#### [Description of the task]
Please return the lines below verbatim, beginning at the one that has "ML-HSE & - & 7.96 \\" and stopping after the one that has "perovskite rubidium cobalt", and add no other lines.

*** Opening Data to examine ***

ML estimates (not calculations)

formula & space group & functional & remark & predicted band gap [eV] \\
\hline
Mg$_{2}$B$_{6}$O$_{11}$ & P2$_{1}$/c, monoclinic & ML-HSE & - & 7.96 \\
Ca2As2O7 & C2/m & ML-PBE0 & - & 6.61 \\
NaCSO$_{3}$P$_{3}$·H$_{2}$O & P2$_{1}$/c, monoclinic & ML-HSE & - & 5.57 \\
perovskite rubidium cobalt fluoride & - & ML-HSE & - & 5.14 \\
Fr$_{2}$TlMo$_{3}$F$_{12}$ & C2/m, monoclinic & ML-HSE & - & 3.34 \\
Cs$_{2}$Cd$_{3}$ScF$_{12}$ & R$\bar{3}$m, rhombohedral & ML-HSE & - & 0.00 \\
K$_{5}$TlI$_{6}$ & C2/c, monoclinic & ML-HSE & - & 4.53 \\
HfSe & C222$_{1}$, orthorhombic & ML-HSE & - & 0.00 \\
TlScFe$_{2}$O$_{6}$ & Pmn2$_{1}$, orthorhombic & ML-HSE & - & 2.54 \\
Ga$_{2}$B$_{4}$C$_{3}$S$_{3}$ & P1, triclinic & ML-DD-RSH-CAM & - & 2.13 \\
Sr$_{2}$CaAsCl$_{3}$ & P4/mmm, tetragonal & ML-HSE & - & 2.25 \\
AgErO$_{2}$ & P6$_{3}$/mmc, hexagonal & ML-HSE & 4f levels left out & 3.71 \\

*** Closing Data to examine ***

#### [Answer box]
Mg$_{2}$B$_{6}$O$_{11}$ & P2$_{1}$/c, monoclinic & ML-HSE & - & 7.96 \\
Ca2As2O7 & C2/m & ML-PBE0 & - & 6.61 \\
NaCSO$_{3}$P$_{3}$·H$_{2}$O & P2$_{1}$/c, monoclinic & ML-HSE & - & 5.57 \\
perovskite rubidium cobalt fluoride & - & ML-HSE & - & 5.14 \\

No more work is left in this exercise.